# [EXERCISE DIRECTIONS]
Reproduce each record exactly, leaving out no line.

Segment Start: DATA TO EXAMINE

Calculated properties

formula; space group; case; lab value; functional; remark; result
GeO2; Ima2, orthorhombic; +2% uniaxial strain along [100]; unstrained GeO2 (amorphous): refractive index 1.607 (at 589 nm); HSE06+BSE; -; "E_b (lowest direct exciton) 1.371 eV; lowest bright exciton energy 4.540 eV; refractive index n at 589 nm with electron-hole interaction 1.633"
alpha-Li2O; -; +2.4% uniaxial strain along [110], other dimensions held; -; DFT-HSE06; -; theoretical minimum direct energy gap 6.887 eV
WPd2Ag; P4/mmm; -; -; EAM (force field); -; bulk elastic modulus 127 GPa
Zr4V3CrGe4; C2/m, monoclinic; -; -; r²SCAN+rVV10; -; volume per atom 16.6 Å³ per atom
ZrWV4; F-43m, cubic; -; -; AM05; -; density of states within about 0.2 eV of the Fermi energy 1.538 states/eV per atom
Al2ScSn; P4/mmm, tetragonal; -; -; PET-OMat-S (machine-learned potential); -; "G_VRH 29.92 GPa; aggregate Young's modulus Y (VRH) 78.82 GPa; C11 110.7 GPa; C12 56.39 GPa; C13 55.20 GPa; C33 94.80 GPa"
TiHfGaAl; Pmmm; -; -; HISS; -; "v_t (polycrystal) 3.297 km s⁻¹; θ_D from elastic constants 421.3 K"
Ta2NbIrNi2; I4mm, tetragonal; -; -; optB88-vdW; doubtful: it includes the strain energy of another functional's geometry; enthalpy of formation -0.30 eV atom⁻¹
Hf2ZrTi3N6; C2/m; +1.6% uniaxial strain along [100]; -; PET-MAD-S 1.6 (machine-learned potential); -; volume per atom 10.8 Å³ per atom
Sc2Se3; C2/c, monoclinic; -; -; DFT-PBEsol; -; volume per atom 23.3 Å³ per atom
YAlPAs; Cc; -; -; DFT-r2SCAN; -; volume per atom 22.4 Å³ per atom
L12 AuCu3; Pm-3m, cubic; -; -; EAM (force field); -; lowest zone-centre optic mode frequency (negative when imaginary) 117.4 cm^-1
Mo2CSi; Pmm2, orthorhombic; -; -; HSE12+SOC; -; volume per atom 12.5 Å³ per atom
GaAl3P2Bi2; R3m, rhombohedral; -; -; r²SCAN+SOC; -; volume per atom 25.9 Å³ per atom
MgIn2SiO6; R-3, rhombohedral; -; -; SevenNet-l3i5+D3(BJ) (machine-learned potential); -; "C44 75.36 GPa; highest phonon frequency at q = 0 for the cell used in the calculation 724.4 cm^-1; Poisson's ratio (Voigt–Reuss–Hill average) 0.241; longitudinal sound speed in the polycrystalline material 6.560 km s⁻¹; v_t (polycrystal) 3.834 km s⁻¹; θ_D from elastic constants 580.2 K"
TiSi5C6; P3m1; -; -; PET-OMat-S (machine-learned potential); -; volume per atom 11.0 Å³ per atom
Hg2Te2Se3S; Cm, monoclinic; -1.5% biaxial strain in the (001) plane; -; HSE06+D3(BJ); -; volume per atom 24.8 Å³ per atom
AlNbO4; F-43m; -; -; DFT-r2SCAN; -; volume per atom 23.6 Å³ per atom
La4Se3SCl4; Pm, monoclinic; +2.4% biaxial strain in the (001) plane; -; DFT-PBEsol; -; lowest zone-centre optic mode frequency (negative when imaginary) 51.95 cm^-1
RbKAgNbO4; I-4, tetragonal; -; -; r²SCAN+D3(BJ)-ATM; -; enthalpy of formation -1.99 eV atom⁻¹
NaAlS2; R3m; -; -; PET-MAD-S 1.6 (machine-learned potential); -; "lowest zone-centre optic mode frequency (negative when imaginary) 133.4 cm^-1; average lattice thermal conductivity at room temperature 6.263 W/m·K; in-plane (⊥ c) lattice thermal conductivity at room temperature 7.868 W/m·K; c-axis lattice thermal conductivity at room temperature 3.054 W/m·K; Tr(κ_L)/3 at room temperature with zero isotopic mass variance 6.289 W/m·K"
SrZn2P2; P-3m1, trigonal; at 3 GPa; -; DFT-PBEsol; -; orientationally averaged effective hole mass (harmonic average) 0.211 m₀
Ti2CGe MAX phase; P63/mmc; +1% biaxial strain in the (10-10) plane; -; DFT-r2SCAN; -; "electron-phonon mass enhancement parameter λ 0.380; average distance an electron travels between collisions at room temperature 7.014 nm"
Ti2Se3Te; P-6m2, hexagonal; -; -; rVV10; -; volume per atom 24.1 Å³ per atom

Segment End: DATA TO EXAMINE

# [SOLUTION]
Calculated properties

formula; space group; case; lab value; functional; remark; result
GeO2; Ima2, orthorhombic; +2% uniaxial strain along [100]; unstrained GeO2 (amorphous): refractive index 1.607 (at 589 nm); HSE06+BSE; -; "E_b (lowest direct exciton) 1.371 eV; lowest bright exciton energy 4.540 eV; refractive index n at 589 nm with electron-hole interaction 1.633"
alpha-Li2O; -; +2.4% uniaxial strain along [110], other dimensions held; -; DFT-HSE06; -; theoretical minimum direct energy gap 6.887 eV
WPd2Ag; P4/mmm; -; -; EAM (force field); -; bulk elastic modulus 127 GPa
Zr4V3CrGe4; C2/m, monoclinic; -; -; r²SCAN+rVV10; -; volume per atom 16.6 Å³ per atom
ZrWV4; F-43m, cubic; -; -; AM05; -; density of states within about 0.2 eV of the Fermi energy 1.538 states/eV per atom
Al2ScSn; P4/mmm, tetragonal; -; -; PET-OMat-S (machine-learned potential); -; "G_VRH 29.92 GPa; aggregate Young's modulus Y (VRH) 78.82 GPa; C11 110.7 GPa; C12 56.39 GPa; C13 55.20 GPa; C33 94.80 GPa"
TiHfGaAl; Pmmm; -; -; HISS; -; "v_t (polycrystal) 3.297 km s⁻¹; θ_D from elastic constants 421.3 K"
Ta2NbIrNi2; I4mm, tetragonal; -; -; optB88-vdW; doubtful: it includes the strain energy of another functional's geometry; enthalpy of formation -0.30 eV atom⁻¹
Hf2ZrTi3N6; C2/m; +1.6% uniaxial strain along [100]; -; PET-MAD-S 1.6 (machine-learned potential); -; volume per atom 10.8 Å³ per atom
Sc2Se3; C2/c, monoclinic; -; -; DFT-PBEsol; -; volume per atom 23.3 Å³ per atom
YAlPAs; Cc; -; -; DFT-r2SCAN; -; volume per atom 22.4 Å³ per atom
L12 AuCu3; Pm-3m, cubic; -; -; EAM (force field); -; lowest zone-centre optic mode frequency (negative when imaginary) 117.4 cm^-1
Mo2CSi; Pmm2, orthorhombic; -; -; HSE12+SOC; -; volume per atom 12.5 Å³ per atom
GaAl3P2Bi2; R3m, rhombohedral; -; -; r²SCAN+SOC; -; volume per atom 25.9 Å³ per atom
MgIn2SiO6; R-3, rhombohedral; -; -; SevenNet-l3i5+D3(BJ) (machine-learned potential); -; "C44 75.36 GPa; highest phonon frequency at q = 0 for the cell used in the calculation 724.4 cm^-1; Poisson's ratio (Voigt–Reuss–Hill average) 0.241; longitudinal sound speed in the polycrystalline material 6.560 km s⁻¹; v_t (polycrystal) 3.834 km s⁻¹; θ_D from elastic constants 580.2 K"
TiSi5C6; P3m1; -; -; PET-OMat-S (machine-learned potential); -; volume per atom 11.0 Å³ per atom
Hg2Te2Se3S; Cm, monoclinic; -1.5% biaxial strain in the (001) plane; -; HSE06+D3(BJ); -; volume per atom 24.8 Å³ per atom
AlNbO4; F-43m; -; -; DFT-r2SCAN; -; volume per atom 23.6 Å³ per atom
La4Se3SCl4; Pm, monoclinic; +2.4% biaxial strain in the (001) plane; -; DFT-PBEsol; -; lowest zone-centre optic mode frequency (negative when imaginary) 51.95 cm^-1
RbKAgNbO4; I-4, tetragonal; -; -; r²SCAN+D3(BJ)-ATM; -; enthalpy of formation -1.99 eV atom⁻¹
NaAlS2; R3m; -; -; PET-MAD-S 1.6 (machine-learned potential); -; "lowest zone-centre optic mode frequency (negative when imaginary) 133.4 cm^-1; average lattice thermal conductivity at room temperature 6.263 W/m·K; in-plane (⊥ c) lattice thermal conductivity at room temperature 7.868 W/m·K; c-axis lattice thermal conductivity at room temperature 3.054 W/m·K; Tr(κ_L)/3 at room temperature with zero isotopic mass variance 6.289 W/m·K"
SrZn2P2; P-3m1, trigonal; at 3 GPa; -; DFT-PBEsol; -; orientationally averaged effective hole mass (harmonic average) 0.211 m₀
Ti2CGe MAX phase; P63/mmc; +1% biaxial strain in the (10-10) plane; -; DFT-r2SCAN; -; "electron-phonon mass enhancement parameter λ 0.380; average distance an electron travels between collisions at room temperature 7.014 nm"
Ti2Se3Te; P-6m2, hexagonal; -; -; rVV10; -; volume per atom 24.1 Å³ per atom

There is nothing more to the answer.